_Exercise aim:_ Output range, inclusive: from the line containing "Within r2SCAN-D4//ωB97X-D3(BJ), gaseous RhH2Cl" to the line containing "gaseous pyridazine was". Restate those lines from the data below word for word and only those.

_Supplied information:_
*****

Calculated properties

Within B2GP-PLYP-D3(BJ)//ωB97X-D3(BJ), gaseous Mn(CO) (name: carbonylmanganese) (remark: not checked against measurements; spin-contaminated) is found to have an anion VDE of 1.04 eV.
Within PBE0-D3(BJ)//ωB97X-D3(BJ), gaseous C2HF (name: fluoroacetylene) (remark: not checked against measurements; the ion is at best metastable) is found to have an anion VDE of 1.51 eV.
gaseous FeF (name: iron monofluoride) was studied in r2SCAN-D4//ωB97X-D3(BJ) (remark: not checked against measurements), where its anion VDE equals 1.45 eV.
Within r2SCAN-D4//ωB97X-D3(BJ), gaseous W(OH) (name: hydroxotungsten) (remark: not checked against measurements) is found to have an anion VDE of 0.85 eV.
gaseous SiHFCl2 (name: dichlorofluorosilane) was studied in PBE0-D3(BJ)//ωB97X-D3(BJ) (remark: not checked against measurements), where its anion VDE equals 2.67 eV.
gaseous MoH2Cl4 (name: tetrachlorodihydridomolybdenum) was studied in ωB97M-V//ωB97X-D3(BJ) (remark: not checked against measurements), where its vertical detachment energy of the rearranged anion equals 3.41 eV.
Within B2GP-PLYP-D3(BJ)//ωB97X-D3(BJ), gaseous C2N2 (name: cyanogen) (remark: not checked against measurements) is found to have an anion VDE of 0.53 eV.
gaseous MnI(CO)5 (name: pentacarbonyliodomanganese) was studied in B2GP-PLYP-D3(BJ)//ωB97X-D3(BJ) (remark: not checked against measurements; spin-contaminated; probably a little low, as the bonds to iodine come out too short), where its anion VDE equals 2.11 eV.
Within B2GP-PLYP-D3(BJ)//ωB97X-D3(BJ), gaseous PdCp (name: (cyclopentadienyl)palladium) (remark: not checked against measurements) is found to have a vertical detachment energy of the rearranged anion of 1.87 eV.
Within CCSD(T)//ωB97X-D3(BJ), gaseous RhF(NH2) (name: amidofluororhodium) (remark: not checked against measurements) is found to have an anion VDE of 2.30 eV.
Within ωB97M-V//ωB97X-D3(BJ), gaseous NbI (name: niobium monoiodide) (remark: not checked against measurements; a ground state's spin is unsure; probably a little low, as the bonds to iodine come out too short) is found to have an anion VDE of 1.30 eV.
gaseous Si(nPr)F3 (name: trifluoro(propyl)silane) was studied in B2GP-PLYP-D3(BJ)//ωB97X-D3(BJ) (remark: not checked against measurements; the ion is at best metastable), where its anion VDE equals 1.58 eV.
Within ωB97M-V//ωB97X-D3(BJ), gaseous SiMe3(NCO) (name: (isocyanato)trimethylsilane) (remark: not checked against measurements; the ion is at best metastable) is found to have an anion VDE of 1.18 eV.
gaseous ZrF2(NMe2)2 (name: bis(dimethylamido)difluorozirconium) was studied in r2SCAN-D4//ωB97X-D3(BJ) (remark: not checked against measurements; the ion is at best metastable), where its anion VDE equals 1.14 eV.
Within r2SCAN-D4//ωB97X-D3(BJ), gaseous RhH2Cl (name: chlorodihydridorhodium) (remark: not checked against measurements) is found to have an anion VDE of 3.06 eV.
gaseous Zr(MeCp) (name: (methylcyclopentadienyl)zirconium) was studied in B2GP-PLYP-D3(BJ)//ωB97X-D3(BJ) (remark: not checked against measurements; an electronic state is unsure), where its anion VDE equals 0.79 eV.
gaseous CrO2(NH2)2 (name: diamidodioxochromium) was studied in r2SCAN-D4//ωB97X-D3(BJ) (remark: not checked against measurements; the double hybrid and the other functionals disagree), where its anion VDE equals 2.46 eV.
Within B2GP-PLYP-D3(BJ)//ωB97X-D3(BJ), gaseous WF2(OH) (name: difluoro(hydroxo)tungsten) (remark: not checked against measurements) is found to have an anion VDE of 1.22 eV.
gaseous pyridazine was studied in ωB97M-V//ωB97X-D3(BJ) (remark: not checked against measurements; more diffuse functions might bind the anion more; the ion is at best metastable), where its anion VDE equals 0.03 eV.
Within PBE0-D3(BJ)//ωB97X-D3(BJ), gaseous C2H5Cl (name: chloroethane) (remark: not checked against measurements; not a one-electron transition, so may not be a spectrum's first strong band) is found to have an anion vertical detachment energy (anion consists of loosely bound fragments) of 3.35 eV.
gaseous IrCp(CO)(SMe2) (name: carbonyl(cyclopentadienyl)(dimethyl sulfide)iridium) was studied in ωB97M-V//ωB97X-D3(BJ) (remark: not checked against measurements; the ion is at best metastable), where its anion vertical detachment energy (anion consists of loosely bound fragments) equals 2.01 eV.
gaseous RuO(OH)2 (name: dihydroxooxoruthenium) was studied in ωB97M-V//ωB97X-D3(BJ) (remark: not checked against measurements), where its anion VDE equals 2.26 eV.
Within PBE0-D3(BJ)//ωB97X-D3(BJ), gaseous IrCp(CNMe) (name: (cyclopentadienyl)(methyl isocyanide)iridium) (remark: not checked against measurements) is found to have an anion VDE of 1.63 eV.
Within B2GP-PLYP-D3(BJ)//ωB97X-D3(BJ), gaseous SiMeF3 (name: trifluoro(methyl)silane) (remark: not checked against measurements; the ion is at best metastable) is found to have an anion VDE of 1.55 eV.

*****

_Answer section:_
Within r2SCAN-D4//ωB97X-D3(BJ), gaseous RhH2Cl (name: chlorodihydridorhodium) (remark: not checked against measurements) is found to have an anion VDE of 3.06 eV.
gaseous Zr(MeCp) (name: (methylcyclopentadienyl)zirconium) was studied in B2GP-PLYP-D3(BJ)//ωB97X-D3(BJ) (remark: not checked against measurements; an electronic state is unsure), where its anion VDE equals 0.79 eV.
gaseous CrO2(NH2)2 (name: diamidodioxochromium) was studied in r2SCAN-D4//ωB97X-D3(BJ) (remark: not checked against measurements; the double hybrid and the other functionals disagree), where its anion VDE equals 2.46 eV.
Within B2GP-PLYP-D3(BJ)//ωB97X-D3(BJ), gaseous WF2(OH) (name: difluoro(hydroxo)tungsten) (remark: not checked against measurements) is found to have an anion VDE of 1.22 eV.
gaseous pyridazine was studied in ωB97M-V//ωB97X-D3(BJ) (remark: not checked against measurements; more diffuse functions might bind the anion more; the ion is at best metastable), where its anion VDE equals 0.03 eV.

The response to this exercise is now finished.